- **Activity**:
Set out exactly, line by line, the stretch of data below that begins at the line containing "O 5.53 1.695 9.544" and ends at the line containing "O 4.239 5.336 14.921", with both ends kept.

- **Records shown**:
Relaxed surfaces of Rb2Se2O7 (C2/c)

Miller indices refer to the conventional cell with roughly a = 13.2 Å, b = 7.7 Å, c = 7.7 Å, beta = 92.0°. A slab's termination, or an adsorbate's site, needn't be the most stable one. Unless it was free, the lattice is the bulk crystal's, which may come from another functional.

A (100) slab (28 O, 8 Rb and 8 Se atoms), relaxed in r2SCAN:
44
Lattice="7.8077 0 0 0 7.8073 0 0 0 27.0047" pbc="T T F"
O 3.623 3.447 7.851
O 7.527 4.36 7.851
O 5.283 1.282 8.192
O 1.379 6.526 8.192
Rb 0.297 1.588 8.392
Rb 4.201 6.22 8.392
Se 4.145 2.259 8.807
Se 0.242 5.548 8.807
O 2.968 1.414 9.536
O 6.872 6.394 9.536
O 4.968 3.264 10.09
O 1.064 4.543 10.09
O 7.003 1.69 11.036
O 3.099 6.118 11.036
Se 5.747 2.573 11.562
Se 1.843 5.234 11.562
Rb 1.821 1.034 12.176
Rb 5.725 6.773 12.176
O 4.635 1.648 12.296
O 0.731 6.159 12.296
O 2.225 3.895 12.376
O 6.129 3.912 12.376
O 3.287 0.008 14.629
O 7.19 7.799 14.629
O 0.877 2.255 14.709
O 4.781 5.552 14.709
Rb 3.691 2.869 14.828
Rb 7.595 4.938 14.828
Se 7.573 1.331 15.443
Se 3.669 6.477 15.443
O 6.316 2.214 15.969
O 2.412 5.593 15.969
O 0.544 0.639 16.914
O 4.448 7.168 16.914
O 2.544 2.49 17.469
O 6.448 5.317 17.469
Se 1.366 1.644 18.198
Se 5.27 6.163 18.198
Rb 5.215 2.316 18.613
Rb 1.311 5.491 18.613
O 0.229 2.622 18.813
O 4.133 5.185 18.813
O 1.889 0.456 19.153
O 5.792 7.351 19.153

A (110) slab (28 O, 8 Rb and 8 Se atoms), relaxed in r2SCAN:
44
Lattice="7.6494 0 0 -0.4687 7.7937 0 0 0 31.42" pbc="T T F"
O 3.853 0.485 7.874
Se 3.966 0.702 9.45
O 5.53 1.695 9.544
O 2.87 1.677 10.15
Rb 2.351 4.455 10.174
O 3.75 7.15 10.334
O -0.146 3.08 10.652
Se 6.028 2.533 11.025
O 4.941 3.7 11.351
O 6.066 1.391 12.187
Rb 1.378 0.946 12.423
O 0.777 5.869 12.501
Rb 5.449 6.352 12.465
O 2.011 3.621 13.296
Se 0.903 4.745 13.664
O 3.049 7.578 14.057
O 7.136 4.2 14.219
Rb 4.487 2.526 14.346
O 7.446 0.072 14.687
O 4.239 5.336 14.921
O 1.516 5.572 15.159
Se 3.095 6.448 15.22
Se 7.432 0.626 16.2
O 1.362 1.502 16.261
O 6.289 1.739 16.499
O 3.082 7.003 16.733
Rb 6.04 4.549 17.074
O 3.391 2.875 17.201
O 7.01 7.29 17.363
Se 1.975 2.33 17.756
O 0.867 3.454 18.124
O 2.1 1.206 18.919
Rb 5.078 0.723 18.955
Rb 1.499 6.129 18.997
O 4.461 5.684 19.233
O 5.586 3.375 20.069
Se 4.499 4.541 20.395
O 3.024 3.995 20.768
O 6.309 7.718 21.086
Rb 0.527 2.62 21.246
O 0.008 5.398 21.27
O 4.997 5.38 21.876
Se 6.561 6.373 21.97
O 6.674 6.59 23.546

A (001) slab (28 O, 8 Rb and 8 Se atoms), relaxed in r2SCAN:
44
Lattice="7.6494 0 0 3.6652 6.7141 0 0 0 31.6366" pbc="T T F"
O 4.42 1.27 7.822
O 10.324 6.67 8.819
Rb 2.906 3.659 9.013
Se 5.239 0.693 9.085
O 5.618 2.319 9.865
O 8.328 2.473 10.086
O 7.984 6.615 10.156
Rb 5.182 6.452 10.872
Se 6.988 2.555 10.996
O 6.663 4.019 11.589
O 3.264 4.474 11.793
O 6.898 1.319 12.049
O 3.126 1.819 12.388
Se 3.117 3.333 12.94
Rb 8.361 6.159 12.959
O 5.414 5.972 13.668
O 4.629 3.33 13.925
O 9.563 3.68 13.973
Rb 7.788 1.457 14.807
Se 5.287 4.791 14.77
O 6.702 4.203 15.281
O 5.225 0.431 15.709
O 4.215 5.17 15.928
O 2.738 1.399 16.356
Rb 9.301 4.145 16.829
Se 4.153 0.811 16.867
O 7.526 1.922 17.663
O 4.811 2.271 17.711
O 7.691 6.344 17.969
Se 6.323 2.268 18.696
Rb 4.745 6.156 18.678
O 6.314 3.782 19.249
O 2.542 4.283 19.587
O 6.176 1.128 19.843
O 2.777 1.583 20.048
Se 2.452 3.047 20.641
Rb 7.923 5.864 20.765
O 5.121 5.701 21.48
O 8.761 3.129 21.55
O 3.822 3.283 21.772
Rb 6.534 1.943 22.624
Se 4.201 4.909 22.552
O 10.43 5.645 22.818
O 5.02 4.332 23.815
Relaxed structures: R-3m Bi3Se4(0001) on P63/mmc Ru(0001)

3 cells of Bi3Se4(0001) on 7 of Ru(0001), with [1-100] along [5-4-10]; the film is strained by −4.7% and −4.7% in the plane and +7.4% along its normal. The learned potential PET-MAD placed the film on the substrate, for up to three pairs of terminations. DFT then relaxed up to 6 Å on each side of the interface, with the rest of the substrate held and the rest of the film rigid, and the same atoms of each slab alone.

The interface (9 Bi, 42 Ru and 12 Se atoms), relaxed in r2SCAN+rVV10:
63
Lattice="-1.3496 7.0126 0 -5.3983 -4.6751 0 0 0 38.4" pbc="T T F"
Ru -5.397 -3.118 7.039
Ru -4.048 -0.78 7.039
Ru -1.349 -0.78 7.039
Ru -5.397 1.557 7.039
Ru -2.698 1.557 7.039
Ru -4.048 3.895 7.039
Ru -1.349 3.895 7.039
Ru -5.398 -1.558 9.091
Ru -2.699 -1.558 9.091
Ru -4.049 0.779 9.091
Ru -1.349 0.78 9.091
Ru -5.398 3.117 9.091
Ru -2.699 3.117 9.091
Ru -1.349 5.455 9.091
Ru -5.399 -3.118 11.243
Ru -4.049 -0.78 11.243
Ru -1.35 -0.78 11.243
Ru -5.399 1.557 11.243
Ru -2.7 1.557 11.243
Ru -4.049 3.895 11.243
Ru -1.35 3.895 11.243
Ru -5.398 -1.556 13.377
Ru -2.7 -1.56 13.393
Ru -4.055 0.78 13.382
Ru -1.353 0.769 13.372
Ru -5.393 3.108 13.396
Ru -2.698 3.113 13.38
Ru -1.351 5.454 13.39
Ru -5.386 -3.115 15.476
Ru -4.052 -0.77 15.52
Ru -1.342 -0.795 15.524
Ru -5.422 1.561 15.525
Ru -2.717 1.561 15.496
Ru -4.071 3.911 15.518
Ru -1.351 3.902 15.501
Ru -5.406 -1.589 17.53
Ru -1.36 0.778 17.505
Ru -2.713 3.108 17.512
Ru -4.038 0.807 17.578
Ru -5.437 3.162 17.615
Ru -2.727 -1.506 17.654
Ru -1.354 5.438 17.667
Se -1.361 3.581 19.482
Se -2.519 0.169 19.595
Se -5.519 1.703 19.63
Bi -4.368 4.271 20.171
Bi -0.686 -0.096 21.796
Bi -5.443 -1.837 21.891
Se -4.129 -3.18 24.328
Se -2.775 0.696 24.339
Se -1.459 4.625 24.397
Bi -2.343 -1.622 25.979
Bi -5.042 1.495 25.979
Bi -0.994 2.274 25.979
Se -4.595 -0.84 27.745
Se -0.546 -0.061 27.745
Se -3.245 3.056 27.745
Bi -4.141 -3.179 29.854
Bi -2.792 0.717 29.854
Bi -1.442 4.613 29.854
Se -2.347 -1.62 31.391
Se -5.046 1.497 31.391
Se -0.997 2.276 31.391

The strained slab of R-3m Bi3Se4(0001) alone (9 Bi and 12 Se atoms), relaxed in r2SCAN+rVV10:
21
Lattice="-1.3496 7.0126 0 -5.3983 -4.6751 0 0 0 25.6" pbc="T T F"
Se -1.266 4.598 7.128
Se -3.937 -3.139 7.225
Se -2.63 0.64 7.221
Bi -2.174 -1.632 8.569
Bi -5.727 -2.049 8.908
Bi -4.709 0.896 8.903
Se -4.127 -3.158 11.493
Se -2.769 0.759 11.494
Se -1.453 4.654 11.487
Bi -2.333 -1.587 13.125
Bi -5.033 1.53 13.125
Bi -0.984 2.309 13.125
Se -4.585 -0.805 14.891
Se -0.536 -0.026 14.891
Se -3.235 3.091 14.891
Bi -4.132 -3.144 16.999
Bi -2.782 0.752 16.999
Bi -1.433 4.648 16.999
Se -2.337 -1.585 18.536
Se -5.036 1.532 18.536
Se -0.988 2.311 18.536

- **Answer space**:
O 5.53 1.695 9.544
O 2.87 1.677 10.15
Rb 2.351 4.455 10.174
O 3.75 7.15 10.334
O -0.146 3.08 10.652
Se 6.028 2.533 11.025
O 4.941 3.7 11.351
O 6.066 1.391 12.187
Rb 1.378 0.946 12.423
O 0.777 5.869 12.501
Rb 5.449 6.352 12.465
O 2.011 3.621 13.296
Se 0.903 4.745 13.664
O 3.049 7.578 14.057
O 7.136 4.2 14.219
Rb 4.487 2.526 14.346
O 7.446 0.072 14.687
O 4.239 5.336 14.921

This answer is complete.